Problem statement >> Where the records below show a line containing "Calculations on Y2MgSiSe4", start copying; end with the line containing "With ML-DFT (r2SCAN), we obtain for Ca2OTe", and copy it too.

Dataset excerpts >>
++++++++++++++++++++

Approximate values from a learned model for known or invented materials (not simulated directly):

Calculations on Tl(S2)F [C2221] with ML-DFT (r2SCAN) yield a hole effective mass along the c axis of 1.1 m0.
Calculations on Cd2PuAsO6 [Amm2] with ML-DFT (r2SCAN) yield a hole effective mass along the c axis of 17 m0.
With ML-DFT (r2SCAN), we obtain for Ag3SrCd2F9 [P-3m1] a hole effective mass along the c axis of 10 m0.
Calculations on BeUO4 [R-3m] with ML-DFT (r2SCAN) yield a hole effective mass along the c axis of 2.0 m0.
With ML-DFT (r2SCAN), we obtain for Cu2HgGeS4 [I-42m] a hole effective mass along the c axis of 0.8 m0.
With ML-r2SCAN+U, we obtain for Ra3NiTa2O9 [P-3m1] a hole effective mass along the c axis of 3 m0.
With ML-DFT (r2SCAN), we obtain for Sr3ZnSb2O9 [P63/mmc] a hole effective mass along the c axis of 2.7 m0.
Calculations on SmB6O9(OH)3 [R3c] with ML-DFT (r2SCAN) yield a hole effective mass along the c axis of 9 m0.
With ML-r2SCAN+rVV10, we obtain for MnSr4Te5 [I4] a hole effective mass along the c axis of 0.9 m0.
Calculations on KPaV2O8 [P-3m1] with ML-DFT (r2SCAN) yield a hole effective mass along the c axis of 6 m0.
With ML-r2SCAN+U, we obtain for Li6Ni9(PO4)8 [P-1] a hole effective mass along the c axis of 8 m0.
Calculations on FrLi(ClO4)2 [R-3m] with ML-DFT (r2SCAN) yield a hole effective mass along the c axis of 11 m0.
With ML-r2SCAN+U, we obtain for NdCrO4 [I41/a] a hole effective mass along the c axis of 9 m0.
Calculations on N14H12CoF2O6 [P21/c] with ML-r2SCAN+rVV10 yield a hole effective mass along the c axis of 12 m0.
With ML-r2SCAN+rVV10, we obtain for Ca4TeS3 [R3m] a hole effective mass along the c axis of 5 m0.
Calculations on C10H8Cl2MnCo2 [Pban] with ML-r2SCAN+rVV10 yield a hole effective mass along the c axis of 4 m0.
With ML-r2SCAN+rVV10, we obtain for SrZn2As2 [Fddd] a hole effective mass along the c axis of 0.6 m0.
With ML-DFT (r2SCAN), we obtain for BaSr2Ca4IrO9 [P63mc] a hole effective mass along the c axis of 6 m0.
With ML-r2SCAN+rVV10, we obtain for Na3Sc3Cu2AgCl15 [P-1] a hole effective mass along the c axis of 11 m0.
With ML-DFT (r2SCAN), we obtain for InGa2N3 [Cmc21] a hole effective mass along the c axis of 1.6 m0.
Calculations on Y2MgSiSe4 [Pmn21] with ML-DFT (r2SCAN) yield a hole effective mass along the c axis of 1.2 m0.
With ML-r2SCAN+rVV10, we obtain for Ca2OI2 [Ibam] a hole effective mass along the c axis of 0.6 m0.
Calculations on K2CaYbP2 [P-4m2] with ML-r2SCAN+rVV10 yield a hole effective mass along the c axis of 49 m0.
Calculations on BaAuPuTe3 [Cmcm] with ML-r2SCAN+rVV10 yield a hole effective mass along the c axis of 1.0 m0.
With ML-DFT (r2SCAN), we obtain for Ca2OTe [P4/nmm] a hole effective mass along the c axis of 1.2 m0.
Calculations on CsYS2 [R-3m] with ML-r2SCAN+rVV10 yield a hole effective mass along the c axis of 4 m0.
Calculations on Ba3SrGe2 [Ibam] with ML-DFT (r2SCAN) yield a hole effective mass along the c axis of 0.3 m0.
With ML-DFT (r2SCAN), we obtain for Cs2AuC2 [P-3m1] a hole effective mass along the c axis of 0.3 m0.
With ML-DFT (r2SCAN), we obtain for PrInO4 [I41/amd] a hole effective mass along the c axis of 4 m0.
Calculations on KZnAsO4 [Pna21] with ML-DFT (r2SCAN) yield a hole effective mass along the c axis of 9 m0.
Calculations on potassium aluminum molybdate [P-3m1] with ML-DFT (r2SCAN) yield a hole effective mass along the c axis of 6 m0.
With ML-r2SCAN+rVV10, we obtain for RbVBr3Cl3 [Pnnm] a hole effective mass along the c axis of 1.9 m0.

++++++++++++++++++++

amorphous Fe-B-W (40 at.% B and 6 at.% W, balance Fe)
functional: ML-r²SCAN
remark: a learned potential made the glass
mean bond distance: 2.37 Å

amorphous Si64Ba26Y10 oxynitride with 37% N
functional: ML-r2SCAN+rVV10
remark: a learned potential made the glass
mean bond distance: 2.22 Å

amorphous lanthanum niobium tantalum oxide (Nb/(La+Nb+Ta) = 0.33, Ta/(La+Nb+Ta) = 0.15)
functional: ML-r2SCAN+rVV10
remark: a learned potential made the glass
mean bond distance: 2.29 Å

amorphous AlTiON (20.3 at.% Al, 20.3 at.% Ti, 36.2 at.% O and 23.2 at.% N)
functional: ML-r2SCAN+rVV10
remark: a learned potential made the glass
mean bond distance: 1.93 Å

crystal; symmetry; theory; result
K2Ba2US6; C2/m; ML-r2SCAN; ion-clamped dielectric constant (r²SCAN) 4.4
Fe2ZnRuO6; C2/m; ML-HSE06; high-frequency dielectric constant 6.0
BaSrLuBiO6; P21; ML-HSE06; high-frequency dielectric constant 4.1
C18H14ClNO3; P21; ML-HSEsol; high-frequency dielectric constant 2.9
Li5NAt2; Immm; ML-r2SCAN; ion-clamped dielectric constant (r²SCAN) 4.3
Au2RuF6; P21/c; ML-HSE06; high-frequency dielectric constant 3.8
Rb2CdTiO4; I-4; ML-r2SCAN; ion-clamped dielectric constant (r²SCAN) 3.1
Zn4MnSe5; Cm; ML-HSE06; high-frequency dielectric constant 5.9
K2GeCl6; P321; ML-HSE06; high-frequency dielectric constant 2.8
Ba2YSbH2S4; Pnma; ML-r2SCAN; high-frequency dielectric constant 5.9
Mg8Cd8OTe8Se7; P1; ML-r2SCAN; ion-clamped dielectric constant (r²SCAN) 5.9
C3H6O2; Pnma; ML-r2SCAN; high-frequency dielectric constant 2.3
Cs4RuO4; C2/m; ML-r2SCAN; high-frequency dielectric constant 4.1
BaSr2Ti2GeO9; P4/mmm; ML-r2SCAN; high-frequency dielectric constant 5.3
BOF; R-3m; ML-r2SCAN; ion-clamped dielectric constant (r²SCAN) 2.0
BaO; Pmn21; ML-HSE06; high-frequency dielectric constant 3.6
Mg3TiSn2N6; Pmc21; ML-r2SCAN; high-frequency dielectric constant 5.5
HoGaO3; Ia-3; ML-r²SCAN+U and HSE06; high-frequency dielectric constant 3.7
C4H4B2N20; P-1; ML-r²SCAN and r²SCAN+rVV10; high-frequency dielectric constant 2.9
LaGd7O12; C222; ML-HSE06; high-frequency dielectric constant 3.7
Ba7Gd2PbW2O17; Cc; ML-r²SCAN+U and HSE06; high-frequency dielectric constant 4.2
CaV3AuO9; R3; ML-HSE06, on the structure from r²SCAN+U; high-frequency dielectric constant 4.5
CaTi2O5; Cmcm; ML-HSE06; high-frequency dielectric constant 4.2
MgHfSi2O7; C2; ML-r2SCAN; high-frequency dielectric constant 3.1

++++++++++++++++++++

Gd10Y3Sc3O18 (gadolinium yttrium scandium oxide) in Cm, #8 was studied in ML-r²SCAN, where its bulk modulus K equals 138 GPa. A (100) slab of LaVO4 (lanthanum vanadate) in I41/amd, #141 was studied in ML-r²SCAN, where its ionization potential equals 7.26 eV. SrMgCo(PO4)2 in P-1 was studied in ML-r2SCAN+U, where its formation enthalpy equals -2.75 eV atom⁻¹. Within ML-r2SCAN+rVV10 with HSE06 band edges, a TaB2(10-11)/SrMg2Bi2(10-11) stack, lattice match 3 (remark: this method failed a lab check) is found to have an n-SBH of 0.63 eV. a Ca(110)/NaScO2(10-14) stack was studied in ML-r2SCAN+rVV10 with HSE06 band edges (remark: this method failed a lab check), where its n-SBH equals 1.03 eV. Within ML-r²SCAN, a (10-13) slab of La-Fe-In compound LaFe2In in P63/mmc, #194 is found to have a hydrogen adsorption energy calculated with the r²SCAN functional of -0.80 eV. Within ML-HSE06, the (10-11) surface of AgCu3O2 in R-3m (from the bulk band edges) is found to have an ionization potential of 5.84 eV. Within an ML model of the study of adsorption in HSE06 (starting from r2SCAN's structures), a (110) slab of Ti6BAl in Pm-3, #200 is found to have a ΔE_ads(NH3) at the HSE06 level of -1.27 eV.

++++++++++++++++++++

Result below >>
Calculations on Y2MgSiSe4 [Pmn21] with ML-DFT (r2SCAN) yield a hole effective mass along the c axis of 1.2 m0.
With ML-r2SCAN+rVV10, we obtain for Ca2OI2 [Ibam] a hole effective mass along the c axis of 0.6 m0.
Calculations on K2CaYbP2 [P-4m2] with ML-r2SCAN+rVV10 yield a hole effective mass along the c axis of 49 m0.
Calculations on BaAuPuTe3 [Cmcm] with ML-r2SCAN+rVV10 yield a hole effective mass along the c axis of 1.0 m0.
With ML-DFT (r2SCAN), we obtain for Ca2OTe [P4/nmm] a hole effective mass along the c axis of 1.2 m0.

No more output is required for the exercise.